WORK TO COMPLETE - For the entries below, print exactly the lines between the line holding "ratio to the bulk's ballistic" and the line holding "distance of closest approach (at 1 eV): 1.552", inclusive, and nothing else.
===============
First-principles data

niobium (Nb) (Im$\bar{3}$m), freestanding nanowire (growth direction [111], diameter 0.99 nm), temperature 300 K, axial current flow, 12 atoms in the 1D unit cell
functional: PBEsol on rescaled r2SCAN geometries
remark: not checked against measurements; the relaxation wasn't fully converged; functionals differ widely on its moments
ballistic conductance: 13.2 G₀
ballistic conductance per cross-sectional area: 1.37 ×10¹⁵ S/m²
ratio to the bulk's ballistic conductance per area: 0.712
ratio to the bulk's conductivity (at the same constant relaxation time): 0.422

isolated neutral Al–S diatomic system, head-on approach along the lowest potential curve found, at the stated c.m. energy
functional: scalar-relativistic ωB97M-V
remark: not checked against measurements
distance of closest approach (at 1 eV): 1.552 Å
distance of closest approach (at 3 eV): 1.496 Å
distance of closest approach (at 10 eV): 1.362 Å
distance of closest approach (at 30 eV): 1.154 Å
distance of closest approach (at 100 eV): 0.851 Å
distance of closest approach (at 300 eV): 0.613 Å

amorphous Al2O3 with 7.2 OH per nm², reaction O-H* + SiMe2(NMe2)2 → O-SiMe2(NMe2)* + HNMe2 (SiMe2(NMe2)2 = bis(dimethylamino)dimethylsilane), 1.11 nm² cell
functional: r2SCAN+rVV10
remark: one patch of a glass that a learned potential made; the slab has a lower form
H-N distance at the transition state (a bond that the reaction forms): 1.19 Å
Si-O distance at the transition state (a bond that the reaction forms): 2.71 Å
O-H distance at the transition state (a bond that the reaction breaks): 1.28 Å
Si-N distance at the transition state (a bond that the reaction breaks): 1.84 Å
lower bound on the transition state's imaginary frequency: 202 cm-1
zero-point correction to the transition-state energy (relative to the separated reactants): 0.06 eV

polar orthorhombic (Pca2_1) ZrO$_{2}$, Gd on 12.5% of cation sites, Si on 6.25% of cation sites, compensating O vacancies on 3.12% of O sites, no applied stress, random alloy modelled by one Zr$_{26}$Gd$_{4}$Si$_{2}$O$_{62}$ SQS, single-domain, axis convention: 1 the longest axis, 3 parallel to P on the fluorite-referenced branch
functional: r2SCAN+rVV10
remark: not checked against measurements; the polar phase is strongly distorted
piezoelectric constant d31: 8.6 pm/V
piezoelectric constant d32: -3.3 pm/V
piezoelectric constant d15: 3.1 pm/V
piezoelectric constant d24: 15.8 pm/V

amorphous Si$_{3}$N$_{4}$ surface with 4.3 NH$_{2}$ nm⁻² and 4.3 NH nm⁻², reaction N-H* + MoO2Cl2 → N-MoO2Cl* + HCl at a full inhibitor layer of pivalic acid (bound by tBuCOOH + NH2* → C5H9O2* + NH3; 3.4 per nm²), A = 1.16 nm², P = 10 Pa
===============
WORKED SOLUTION -
ratio to the bulk's ballistic conductance per area: 0.712
ratio to the bulk's conductivity (at the same constant relaxation time): 0.422

isolated neutral Al–S diatomic system, head-on approach along the lowest potential curve found, at the stated c.m. energy
functional: scalar-relativistic ωB97M-V
remark: not checked against measurements
distance of closest approach (at 1 eV): 1.552 Å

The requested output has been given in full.